_What is required:_ Please repeat exactly the lines below from the one containing "r²SCAN run on" down to the one containing "rev-vdW-DF2 run on", both included, and nothing else.

_Listed records:_

DFT results

PBE+U run on LaNiGe2O7 [Cmme, #67] finished: maximum site-projected spin moment = 1.830 μ_B
r2SCAN+SOC run on PtZrSnSe6, sheet finished: IP = 5.92 eV
MACE-MPA-0 (machine-learned potential) run on Pb2Mg2SeTe3 [Pmmm, #47] finished: arithmetic mean of the Voigt and Reuss shear moduli = 22.43 GPa, Young's modulus (Voigt–Reuss–Hill average) = 57.37 GPa, νH = 0.279, longitudinal sound speed in the polycrystalline material = 3.389 km s⁻¹, transverse elastic wave velocity in the polycrystal = 1.876 km s⁻¹, Debye temperature derived from elastic moduli = 200.0 K
SCAN run on klockmannite copper monoselenide [P6_3/mmc, #194] finished: electronic DOS in a window of about ±0.4 eV centered on the Fermi energy = 0.329 states/eV per atom
PET-MAD-S 1.6 (machine-learned potential) run on AgCuAl2S4 [I-4, #82] (remark: without LO-TO splitting) finished: highest Γ-point phonon frequency = 435 1/cm
r²SCAN run on germanium carbide [R-3m, #166], in the unit cell of SiC finished: calculated electronic band gap = 0.15 eV
PBE+U run on Mn2Ag5O6 [P-31m, #162] finished: a-axis lattice constant = 5.626 Å, cell parameter along the c axis = 6.236 Å
LDA run on Ba2ZrSnO6 [P4/mmm, #123], under uniaxial strain of -1.5% in the [001] direction finished: effective mass of electrons = 0.32 m₀
PBEsol run on NaLiCl2 [P4/mmm, #123] finished: volume per atom = 19.4 Å^3/atom
PBEsol run on HfTi7N4 [Imm2] finished: ΔHf = -1.46 eV/atom
PBE run on lonsdaleite (carbon), +1% biaxial strain parallel to (0001) finished: lowest zone-center optical phonon frequency (negative if imaginary) = 523.1 1/cm
rev-vdW-DF2 run on HfSSe [P2/m, #10], +1.5% biaxial strain parallel to (100) (remark: without LO-TO splitting) finished: highest Γ-point phonon frequency = 302 1/cm
PBE+D3(BJ) run on VWSSe3 [P3m1, #156] finished: ΔHf = -0.71 eV/atom
rVV10 run on tausonite (strontium titanium oxide), P = 4.5 GPa finished: bulk modulus B = 194 GPa; vs observed: SrTiO3 (Pm-3m) at ambient pressure: bulk modulus 176 GPa
r2SCAN+D4 run on Al3BAs4 [P-43m, #215] finished: volume per atom = 20.2 Å^3/atom
PBE+D3(BJ) run on Sn3S5Se [P3m1, #156] finished: ΔHf = -0.51 eV/atom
Calculated properties

With LAK, we obtain for caesium tetrachlorocuprate (space group Pnma) an enthalpy of formation of -1.79 eV per atom.

Calculations on half-Heusler HfPdSn (space group F-43m) with LAK yield an enthalpy of formation of -0.59 eV per atom.

With revPBE, we obtain for K2AgVS4 (space group Fddd) an enthalpy of formation of -0.94 eV per atom.

Calculations on Ba2YInSe5 (space group Cmc2_1) with PBE0 yield an enthalpy of formation of -1.88 eV per atom.

Calculations on sulvanite Cu3VS4 (space group P-43m) with BLYP yield an enthalpy of formation of -0.67 eV per atom.

With vdW-DF-cx, we obtain for Heusler Pd2ZrAl (space group Fm-3m) an enthalpy of formation of -0.82 eV per atom.

With HSE06, corrected for spin-orbit coupling, we obtain for Zn2MoO4(TeO3) (space group P2_1) an enthalpy of formation of -1.56 eV per atom.

With r2SCAN+D3, we obtain for NaV2O5 (space group Pmmn) an enthalpy of formation of -2.57 eV per atom.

Pb$_{2}$STe (R$\bar{3}$m), (11$\bar{2}$0) face, 4.4 Å film
functional: LDA
electron affinity: 3.5 eV

Mo$_{2}$S$_{4}$Te$_{2}$W, freestanding sheet
functional: rSCAN
electron affinity: 3.8 eV

B1 NY, (001) face, 14.6 Å film
functional: HSE06@PBE
electron affinity: 2.6 eV

O$_{4}$SnTi (Pmn2$_{1}$), (100) face, 4.6 Å film
functional: PBEsol+U
electron affinity: 4.2 eV

AlBN$_{2}$, (11$\bar{2}$0)-oriented film, about 7 Å thick, with P for the outermost N
functional: rev-vdW-DF2
electron affinity: 3.8 eV

Bi$_{2}$SbScSe$_{2}$Te$_{4}$ (Pm), freestanding sheet, 1 layer
functional: LDA
remark: doubtful
electron affinity: 4.4 eV

AsGa$_{3}$Sb$_{2}$ (P3m1), (11$\bar{2}$0) face, 8.5 Å film
functional: PBE
electron affinity: 3.8 eV

BS$_{3}$Tl (P2$_{1}$/c), (010) face, 5.9 Å film
functional: HSE06@PBE
electron affinity: 2.2 eV

CFO$_{3}$RbSr, (11$\bar{2}$0)-oriented film, about 8 Å thick
functional: HSE06@PBE
electron affinity: 1.5 eV

GeMgO$_{3}$ (C2/m), (100) face, 11.6 Å film
functional: HSE06@PBE
electron affinity: 4.8 eV

cubic Cl$_{2}$Sr, (111) face, 12.0 Å film
functional: PBE
electron affinity: 2.3 eV

YIn2GaN4 (Cm), (010) surface, 8.9 Å film
functional: PBE
electron affinity: 3.8 eV

CdS, (110)-oriented film, about 10 Å thick
functional: PBE
electron affinity: 4.3 eV

In$_{2}$SSe (R3m), freestanding sheet, 2 layers
functional: PBE0@PBE
remark: doubtful
electron affinity: 4.3 eV

CuGaSSe (P3m1), (11$\bar{2}$0) face, 5.8 Å film
functional: PBEsol
electron affinity: 4.6 eV

Hf$_{3}$SSe$_{7}$Ti (Cm), freestanding sheet, 1 layer
functional: PBE+D3(BJ)
electron affinity: 5.2 eV

BN, (110)-oriented film, about 8 Å thick
functional: PBE0@PBE
electron affinity: 3.3 eV

CdI2-type Se$_{2}$Sn, freestanding sheet, 2 layers
functional: HSE06@PBE
electron affinity: 5.2 eV
experimental value: Se2Sn (P-3m1): electron affinity = 5.18 eV (n-type)

GeSeSnTe (R3m), (11$\bar{2}$0) face, 6.4 Å film
functional: PBE
electron affinity: 4.2 eV

Ge$_{2}$O$_{6}$Ti (C2/c), (001) face, 7.9 Å film
functional: HSE06
electron affinity: 7.2 eV

GeSi$_{3}$Sn$_{2}$ (Cm), (010) face, 8.2 Å film, hydrogen-capped
functional: PBE
electron affinity: 3.6 eV

CdHgTe$_{2}$ (P3m1), (11$\bar{2}$0) face, 4.6 Å film
functional: HSE06
electron affinity: 3.3 eV

CaCdO$_{8}$S$_{2}$ (Amm2), (010) face, 10.4 Å film
functional: HSE06@PBE
electron affinity: 3.3 eV

BrRb, (001)-oriented film, about 10 Å thick, with Ag for the outermost Rb
functional: rSCAN
electron affinity: 5.3 eV

BiGeScTe$_{4}$, neutral Bi on the Sc site ($\mathrm{Bi_{Sc}}$) in a sheet, 28-atom cell
functional: HSE03
remark: doubtful
electron affinity: 4.6 eV

O$_{2}$Si (Cc), (010) face, 8.8 Å film
functional: PBE+D3(BJ)
electron affinity: 5.1 eV
experimental value: O2Si (amorphous): electron affinity = 0.9 eV (300 K, approximate)

Pb$_{4}$SSe$_{3}$ (P4/mmm), (110) face, 15.1 Å film
functional: PBEsol
electron affinity: 3.8 eV

CaCl$_{2}$ (Fm$\bar{3}$m), (110) face, 9.4 Å film
functional: HSE06@PBE
electron affinity: 1.4 eV

GaInSSe (R3m), freestanding sheet, 2 layers
functional: LDA
remark: doubtful
electron affinity: 5.1 eV

InAlPAs (R3m), (11-20) surface, 10.1 Å film
functional: PBE+rVV10L
electron affinity: 4.4 eV

AsGa$_{2}$P (P3m1), (11$\bar{2}$0) face, 7.8 Å film
functional: PBE+D3(BJ)
electron affinity: 3.8 eV

O$_{4}$SiTi (Cmmm), (100) face, 6.2 Å film
functional: PBEsol+U
electron affinity: 4.3 eV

DFT results

Compound; Space group; System; Theory; Remark; Orientationally averaged effective hole mass (harmonic average) [m₀]
SrCuSF; P4/nmm; -; vdW-DF3-opt2; doubtful; 0.888
InGa4P4Sb; Imm2; -; r²SCAN; -; 0.314
PbGe3Se2Te2; Fmm2; -; r²SCAN; doubtful; 0.131
Hf4ZrS6Se4; P3m1; -; r²SCAN; -; 0.340
Zn2CdTe3; Cmc21; -; MS-B86bl; -; 0.227
BaCu2O2; I41/amd; -; optB88-vdW; -; 0.919
Cl; Cmce; at 1.5 GPa; r2SCAN+D3(BJ); doubtful; 3.428
In2S3; Cc; -4.5% uniaxial strain along [010]; PBEsol+D3; -; 1.187
C14F8S2; P21/c; -; LDA; doubtful: it relaxed to a cell whose proportions differ from the given one's by over 8%; 4.500
Ba2Pd2TeSeO12; C2; -; r2SCAN+rVV10; -; 3.007
BaSrCa4P2As2; I4mm; -; r²SCAN; -; 1.688
HfZrSeO5; Pm; -1.5% uniaxial strain along [010], other dimensions held; rev-vdW-DF2; doubtful; 0.516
Calculations on Cs₂Ni₃F₈ (C2/m) with r²SCAN+U yield a shortest Ni–F bond length of 1.99 Å and a shortest Cs–F bond length of 2.80 Å.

Computed values

compound; space group; functional; result
TiFeNi6; P4/mmm; r²SCAN; r2SCAN saturation magnetization μ_0M_s 0.69 T
NiRh; P4/mmm, #123; r²SCAN; "r2SCAN saturation magnetization μ_0M_s 0.86 T; self-consistent r2SCAN anisotropy field 10.5 T; theoretical limit of the maximum energy product (self-consistent r2SCAN) 147 kJ/m³; self-consistent magnetic hardness factor κ at the r2SCAN level 2.47"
Simulation summary

With DFT-r2SCAN, we obtain for the Ni-Au-Al compound Ni4AuAl5 (P4/mmm) a states at the Fermi level of 0.34 per eV per atom.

| formula | space group | system | method | electronic DOS in a window of about ±0.4 eV centered on the Fermi energy [states/eV per atom] |
|---|---|---|---|---|
| Mo₂Nb₅Ti₅ | C2/m | neutral V(Ti) (next to 3 Mo, 8 Nb and 3 Ti), supercell size: 36 atoms | HISS | 0.926 |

First-principles data

1. LaIrIn₂ (Cmcm, orthorhombic), Sr at infinite dilution: r2SCAN meta-GGA (remark: it replaces La; with a chemical potential of -1.57 eV for the replaced atom) heat of solution from its element -0.95 eV
2. (112) SmAg₂Si₂ surface (I4/mmm, tetragonal), terminated by Si over SmAg₂: r2SCAN meta-GGA surface energy 1.18 J/m²
3. Cu₂InBSe₄ (I-4, tetragonal), magnesium atom occupying an indium lattice site (Mg(In)), optimal growth conditions for forming the defect: r²SCAN with HSE06 band edges formation energy with Fermi level at valence band top (charge 0) 0.64 eV, formation energy with Fermi level at valence band top (charge -1) 0.72 eV
4. Cu₂ZnGeTe₃S (Cm, monoclinic), fluorine atom occupying a tellurium lattice site (F(Te)), Wyckoff 2a (0.61, 0, 0.2), at the chemical potential limit that most favors the defect: r²SCAN+rVV10 with HSE06 band edges formation energy with Fermi level in mid gap 1.49 eV
5. (100) Er₅Mg₂₄ surface (I-43m, cubic), terminated by 4 Mg over 4 Mg and 2 Er: r2SCAN meta-GGA work function 3.67 eV
6. 6H-ZnSe (P63mc), (21-30) surface, ending in half a plane of ZnSe over ZnSe, from the bulk band edges: HSE06 hybrid DFT electron affinity 3.87 eV [expt.: ZnSe (F-43m): electron affinity 4.09 eV (approximate value)]
7. (001) Y₅Al₄ surface (C2/m, monoclinic), terminated by half a layer of Y over Al: r2SCAN meta-GGA outer atoms move out from slab middle (Y) -0.10 Å
8. zircon-type ZrSiO₄, Clᵢ migration, q = -1: RPA+ on HSE06's orbitals (remark: In r2SCAN a form with the displaced host atom further from the guest, or the host further rearranged, lies up to 0.5 eV below the lowest compact form; this method missed its lab check) migration barrier (along [0 0 1]) 0.06 eV
9. (100) CuAlTeO₆ surface (P4₂nm, tetragonal), terminated by 3 O over CuAlTe, pattern: 2 of 2 that end so, from the bulk band edges: HSE06 hybrid DFT electron affinity 6.85 eV
10. sillenite Bi₁₂TiO₂₀, titanium-site vacancy (V(Ti)): r²SCAN with HSE06 band edges (remark: further charges may be stable) transition level above valence band (+1/-4) 1.28 eV, transition level below conduction band (+1/-4) 2.25 eV
11. hafnium oxysulfide (HfOS) (P2₁3, cubic), hafnium self-interstitial (Hfᵢ): HSE06 hybrid DFT transition level above valence band (+4/+3) 1.13 eV, transition level below conduction band (+4/+3) 2.88 eV, transition level above valence band (+3/+2) 2.03 eV, transition level below conduction band (+3/+2) 1.99 eV, transition level above valence band (+2/+1) 2.97 eV, transition level below conduction band (+2/+1) 1.05 eV
12. (10-10) Cu₂GaCrO₄ surface (P-3m1, trigonal), terminated by CuO₂ over GaCr: r²SCAN+U filled surface states above valence top 0.31 eV, tensile surface stress averaged over directions 1.3 N/m
13. Cu₂ZrTe₃ (P2₁/m, monoclinic): HSE06 hybrid DFT calculated layer band gap 0.50 eV
14. zinc-blende cadmium telluride, Inᵢ migration, q = +3: HSE06 hybrid DFT (remark: In r2SCAN a form with the displaced host atom further from the guest, or the host further rearranged, lies up to 0.6 eV below the lowest compact form) migration barrier (in all three dimensions) 0.96 eV
15. TlNdS₂ (R-3m, rhombohedral), magnesium atom occupying a neodymium lattice site (Mg(Nd)): r²SCAN+rVV10 with HSE06 band edges (remark: 4f levels left out) transition level above valence band (0/-1) 0.01 eV, transition level below conduction band (0/-1) 2.15 eV
16. 3C-SiC (F-43m), Cu on C's site, in the growth that favours it most: r²SCAN with HSE06 band edges (remark: further charges may be stable) formation energy with Fermi level at valence band top (charge +3) 1.77 eV, formation energy with Fermi level at valence band top (charge +2) 2.80 eV, formation energy with Fermi level at valence band top (charge 0) 6.08 eV, formation energy with Fermi level at valence band top (charge -1) 8.73 eV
| Formula | Symmetry | Theory | Result | expt. |
|---|---|---|---|---|
| Bi4Te2Se | P-3m1, #164 | r2SCAN+D4 | density 7.15 g/cm³; energy relative to competing phases 47 meV atom⁻¹; total density of states (TDOS) at E_F 0.01 per eV per atom | - |
| Cr4SnSe8 | F-43m | DFT-r2SCAN | density 5.23 g/cm³; energy relative to competing phases 5 meV atom⁻¹; E_coh 3.61 eV atom⁻¹; total density of states (TDOS) at E_F 0.13 per eV per atom | - |
| SnEuLi | P-6m2, #187 | DFT-r2SCAN | density 5.80 g/cm³; energy relative to competing phases -7 meV atom⁻¹; E_coh 2.99 eV atom⁻¹; total density of states (TDOS) at E_F 0.93 per eV per atom | - |
| ordered Ga0.5Al0.5Sb | P-4m2, #115 | r2SCAN+rVV10 | density 4.90 g/cm³; energy relative to competing phases 3 meV atom⁻¹; E_coh 3.30 eV atom⁻¹ | - |
| NaCu3S3 | R-3 | DFT-r2SCAN | density 4.08 g/cm³; energy relative to competing phases 31 meV atom⁻¹; E_coh 3.60 eV atom⁻¹; total density of states (TDOS) at E_F 0.80 per eV per atom | - |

_Response area:_
r²SCAN run on germanium carbide [R-3m, #166], in the unit cell of SiC finished: calculated electronic band gap = 0.15 eV
PBE+U run on Mn2Ag5O6 [P-31m, #162] finished: a-axis lattice constant = 5.626 Å, cell parameter along the c axis = 6.236 Å
LDA run on Ba2ZrSnO6 [P4/mmm, #123], under uniaxial strain of -1.5% in the [001] direction finished: effective mass of electrons = 0.32 m₀
PBEsol run on NaLiCl2 [P4/mmm, #123] finished: volume per atom = 19.4 Å^3/atom
PBEsol run on HfTi7N4 [Imm2] finished: ΔHf = -1.46 eV/atom
PBE run on lonsdaleite (carbon), +1% biaxial strain parallel to (0001) finished: lowest zone-center optical phonon frequency (negative if imaginary) = 523.1 1/cm
rev-vdW-DF2 run on HfSSe [P2/m, #10], +1.5% biaxial strain parallel to (100) (remark: without LO-TO splitting) finished: highest Γ-point phonon frequency = 302 1/cm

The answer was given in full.